PROBLEM DESCRIPTION:
From the line containing "(10-10) hexagonal BaPt3Au2" to the last line of the records, please reproduce every line exactly and nothing more.
━━ MATERIALS PROVIDED
Computed values

Compound	Symmetry	System	Method	Remark	Work function [eV]
(1 0 0) cubic Ba2CaOsO6 surface	No. 225	half a plane of O termination above CaOsO4	r2SCAN	-	4.56
MgHf2Rh4Zn	R-3m	(10-11) surface, ending in Mg over Rh	r2SCAN	-	3.57
(1 0 0) orthorhombic CaCuIn2 surface	No. 63	CaCuIn2 termination above CaCuIn2	r2SCAN	-	3.80
(1 0 1) tetragonal Sc5Si2Te surface	No. 140	Sc termination above Si	r2SCAN	-	3.07
Pd5Ge	C2/m	(001) surface, ending in 2 Pd over Pd	r2SCAN	-	4.51
(11-23) rhombohedral Zr3O surface	No. 167	O termination above 3 Zr	r2SCAN	-	3.61
(0001) hexagonal LaMgCu2 surface	No. 194	La termination above Cu	r2SCAN	-	2.42
(1 1 1) L12 NiPt3 surface	-	NiPt3 termination above NiPt3	r2SCAN	-	5.28
(0 0 1) monoclinic Y3RhSi3 surface	No. 12	Y termination above Rh	r2SCAN	-	2.79
(1 0 1) tetragonal CaPd2F11 surface	No. 140	F termination above F and F	r2SCAN	The work function lies outside the usual range, so it may be wrong	9.21
CaRh2P2	I4/mmm	(001) surface, ending in Ca over P	r2SCAN	-	2.32
(10-11) trigonal Zr6CO surface	No. 163	Zr termination above Zr	r2SCAN	-	3.29
(0 0 1) tetragonal V2MnRu surface	No. 123	V termination above Mn	r2SCAN	-	3.35
(10-11) hexagonal BaVSe3 surface	-	half a plane of Se termination above V	r2SCAN	-	5.62
(1 1 1) L21 Rh2MnSn surface	-	half a plane of Mn termination above Rh	r2SCAN	-	3.96
(0 0 1) orthorhombic Ca3Ag4Ge4 surface	No. 71	CaGe2 termination above Ca	r2SCAN	-	3.90
(0001) hexagonal TbIrIn surface	No. 189	Tb3Ir termination above Ir2In3	r2SCAN	-	3.24
(1 0 0) tetragonal Y4Ag3Au surface	No. 123	Ag (out of Ag3Au) termination above 4 Y	r2SCAN	-	3.66
(1 0 0) cubic GaV4S8 surface	-	4 S termination above 2 V	r2SCAN	-	5.04
(1 0 1) tetragonal Sc4GeTe3 surface	No. 139	half a plane of ScTe termination above Te	r2SCAN	-	3.38
Ge7Si25	P1	(001) surface, ending in 4 Si over 4 Si, 4 Si and Ge2Si2	r2SCAN	-	5.16
(01-12) rhombohedral Ca3Y3ScS8 surface	No. 166	CaYScS4 termination above S	r2SCAN	-	2.85
(10-10) hexagonal BaPt3Au2 surface	No. 191	BaPt termination above Au	r2SCAN	-	3.00
(10-10) hexagonal TaMnGe surface	No. 189	half a plane of Mn termination above TaMnGe	r2SCAN	-	4.24
(10-11) hexagonal Ba5As3 surface	No. 193	Ba termination above As	r²SCAN+rVV10	-	2.47
YCoNiSi2	I-4m2	(101) surface, ending in half a plane of Y over Ni	r2SCAN	-	3.36
(1 0 1) tetragonal CaRh2Ge2 surface	No. 139	Rh termination above Ge	r2SCAN	-	4.87
(1 0 3) tetragonal LaPd2As2 surface	No. 139	Pd termination above As	r2SCAN	-	3.91
(0 0 1) triclinic BiFeOTe2 surface	No. 1	Te termination above Bi	r2SCAN	-	4.59
(2 1 1) cubic Ca3Ir4Ge4 surface	No. 217	Ca (out of CaIrGe) termination above Ge	r2SCAN	-	2.99
(1 0 0) G-phase Nb6Ni16Si7 surface	-	Nb4Si3 termination above 4 Ni	r2SCAN	-	4.20
GdV2Al20	Fd-3m	(110) surface, ending in 5 Al over 2 Al	r2SCAN	-	4.09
━━━━
SOLVED EXERCISE:
(10-10) hexagonal BaPt3Au2 surface	No. 191	BaPt termination above Au	r2SCAN	-	3.00
(10-10) hexagonal TaMnGe surface	No. 189	half a plane of Mn termination above TaMnGe	r2SCAN	-	4.24
(10-11) hexagonal Ba5As3 surface	No. 193	Ba termination above As	r²SCAN+rVV10	-	2.47
YCoNiSi2	I-4m2	(101) surface, ending in half a plane of Y over Ni	r2SCAN	-	3.36
(1 0 1) tetragonal CaRh2Ge2 surface	No. 139	Rh termination above Ge	r2SCAN	-	4.87
(1 0 3) tetragonal LaPd2As2 surface	No. 139	Pd termination above As	r2SCAN	-	3.91
(0 0 1) triclinic BiFeOTe2 surface	No. 1	Te termination above Bi	r2SCAN	-	4.59
(2 1 1) cubic Ca3Ir4Ge4 surface	No. 217	Ca (out of CaIrGe) termination above Ge	r2SCAN	-	2.99
(1 0 0) G-phase Nb6Ni16Si7 surface	-	Nb4Si3 termination above 4 Ni	r2SCAN	-	4.20
GdV2Al20	Fd-3m	(110) surface, ending in 5 Al over 2 Al	r2SCAN	-	4.09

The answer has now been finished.